Please retype, unchanged, each line from the top of the material below through the line where "second-order elastic constant C12: 29.62 GPa" appears.

[Input data Boundary: Start]

First-principles data

ZnV₂O₆ (zinc metavanadate) in No. 5
functional: PBE
remark: doubtful
orientationally averaged effective hole mass (harmonic average): 2.894 mₑ

AlYLa₂O₆ in No. 123
functional: HSE06
calculated band-gap energy: 3.30 eV

In₂GaB₃Sb₆ in No. 156
functional: PET-MAD-S 1.6 (machine-learned potential)
Voigt–Reuss–Hill shear modulus: 30.63 GPa
polycrystalline Young's modulus (Hill): 78.36 GPa
second-order elastic constant C11: 90.17 GPa
second-order elastic constant C12: 29.62 GPa
second-order elastic constant C13: 41.69 GPa
second-order elastic constant C33: 144.7 GPa

Cd₂PbTe₃ in No. 156
functional: PBE+D3
V/N: 38.3 A^3/atom

Al₅GaP₆ in No. 8, uniaxial [010] strain of -2.4%, laterally clamped
functional: SevenNet-0 (machine-learned potential)
strain energy: 4.901 meV per atom
uniaxial stress (tension positive): -3.217 GPa

AlGa2N3 in Cmc21, +3.6% uniaxial strain along [010]
functional: PET-OMat-S+D3(BJ) (machine-learned potential)
V/N: 11.3 A^3/atom

Si₂HfMo₂N₅ in No. 160
functional: PET-OMat-S (machine-learned potential)
lowest optical phonon frequency at Γ (imaginary shown as negative): -34.40 cm⁻¹

SnGe₂Si₇ in No. 160, ε_biax = +2.25% in the (0001) plane
functional: PBE
remark: doubtful: the gap is so narrow that the bands may be crossed or inverted
calculated band-gap energy: 0.10 eV

GeSiO₄ in No. 65
functional: GLLB-SC
CBM effective mass: 0.38 mₑ

CrTi₂Si₆ in No. 21
functional: PBE
heat of formation: -0.46 eV/atom

MgTiO₃ (magnesium titanate) in No. 160
functional: PBEsol+U
lowest optical phonon frequency at Γ (imaginary shown as negative): -111.6 cm⁻¹

Al₂InP₃ in No. 156, ε_biax = -3.6% in the (0001) plane
functional: PBEsol
lowest optical phonon frequency at Γ (imaginary shown as negative): 58.82 cm⁻¹
direction-averaged optical dielectric constant: 9.029

NiPtCoFe in No. 47, -1% [010] uniaxial strain
functional: PBEsol
remark: doubtful: the k-mesh, or the interpolation on it, may be too coarse
D(E) averaged from about 0.2 eV below to about 0.2 eV above EF: 0.732 states/eV per atom
mean Fermi velocity ⟨vF⟩: 3.646 10⁵ m/s
spin polarisation of the electronic states near the Fermi level: -38.94 %

Al₂PSb in No. 160, at 2 GPa
functional: SevenNet-l3i5+D3(BJ) (machine-learned potential)
lowest optical phonon frequency at Γ (imaginary shown as negative): 72.15 cm⁻¹

Zr₃HfO₈ in No. 25, ε_biax = +3% in the (001) plane
functional: PBE
lattice parameter along the a axis: 3.725 Å
length of lattice vector b: 7.448 Å
unit cell dimension c: 5.213 Å
density ρ: 6.662 g cm⁻³
average distance from each atom to its closest neighbor: 2.103 Å
minimum first-shell coordination distance d_min of Zr: 2.101 Å

Mo2S3Te in P3m1, -0.75% uniaxial strain along [0001]
functional: LDA
calculated direct band gap: 1.029 eV

Ni₃ZnO₄ in No. 166, ε_biax = -1% in the (0001) plane
functional: PBEsol
highest spin magnetic moment among all atomic sites: 1.270 μ_B
strain energy: 1.570 meV per atom
avg. in-plane stress (+ = tension): -2.629 GPa

BaTiO₃ (barium titanate) in No. 38, ε_biax = -4.5% in the (010) plane
functional: PBE
calculated direct band gap: 2.644 eV
experiment: unstrained BaTiO3 (tetragonal, P4mm): smallest direct gap 3.05 eV (single crystal, 298 K, from k^2 extrapolation, optical absorption edge)

BiAl3O6 in Cm
functional: PBE
heat of formation: -2.37 eV/atom

Mg₂Gd in No. 227
functional: PBEsol
density ρ: 4.451 g cm⁻³
average distance from each atom to its closest neighbor: 3.179 Å
lattice parameter along the a axis: 8.501 Å
average of the 6 shortest interatomic distances from the Mg site: 3.006 Å
experiment: a = 8.575 Å (Cu2Mg type)

NaLaTi₂O₆ (sodium lanthanum titanate) in No. 38
functional: PBE
longest Ti–neighbour distance in the first coordination sphere: 2.042 Å

elpasolite Cs2KInF6 in Fm-3m, +3% shear strain between [110] and [001]
functional: PBE
calculated band-gap energy: 5.46 eV

LiSb₂ in No. 205
functional: PET-OMAD-S (machine-learned potential)
lowest optical phonon frequency at Γ (imaginary shown as negative): -61.40 cm⁻¹

Al₂BiScO₆ in No. 121, at 10 GPa
functional: LDA
calculated direct band gap: 2.789 eV

ScAlO₃ (scandium aluminate) in No. 8, uniaxial [001] strain of -3.6%, laterally clamped
functional: SevenNet-l3i5 (machine-learned potential)
strain energy: 9.232 meV per atom
uniaxial stress (tension positive): -6.580 GPa

SnZnO₂ in No. 99
functional: LDA
remark: doubtful
CBM effective mass: 0.33 mₑ

SrSbFeMnO₆ in No. 146
functional: PBE
remark: doubtful: the gap is so narrow that the bands may be inverted
orientationally averaged effective hole mass (harmonic average): 0.876 mₑ

In₈Te₂Se₃S₃ in No. 156
functional: HSE06@PBE
calculated band-gap energy: 0.67 eV

antifluorite sodium selenide, (110) biaxial strain, ε∥ = +2%, ε⊥ = 0
functional: HSE06@PBE
calculated direct band gap: 2.801 eV

B₃AsSb₂ in No. 156
functional: PBEsol
V/N: 16.4 A^3/atom

TlAlF₄ (thallium tetrafluoroaluminate) in No. 140, (110) biaxial strain, ε∥ = +1.5%, ε⊥ = 0
functional: PBEsol
CBM effective mass: 0.54 mₑ

Ni₂MgP in No. 62, -0.5% [001] uniaxial strain
functional: PBEsol
longest Ni–neighbour distance in the first coordination sphere: 2.820 Å
mean ε_trans: 0.150 %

[Input data Boundary: End]

Problem solution —
First-principles data

ZnV₂O₆ (zinc metavanadate) in No. 5
functional: PBE
remark: doubtful
orientationally averaged effective hole mass (harmonic average): 2.894 mₑ

AlYLa₂O₆ in No. 123
functional: HSE06
calculated band-gap energy: 3.30 eV

In₂GaB₃Sb₆ in No. 156
functional: PET-MAD-S 1.6 (machine-learned potential)
Voigt–Reuss–Hill shear modulus: 30.63 GPa
polycrystalline Young's modulus (Hill): 78.36 GPa
second-order elastic constant C11: 90.17 GPa
second-order elastic constant C12: 29.62 GPa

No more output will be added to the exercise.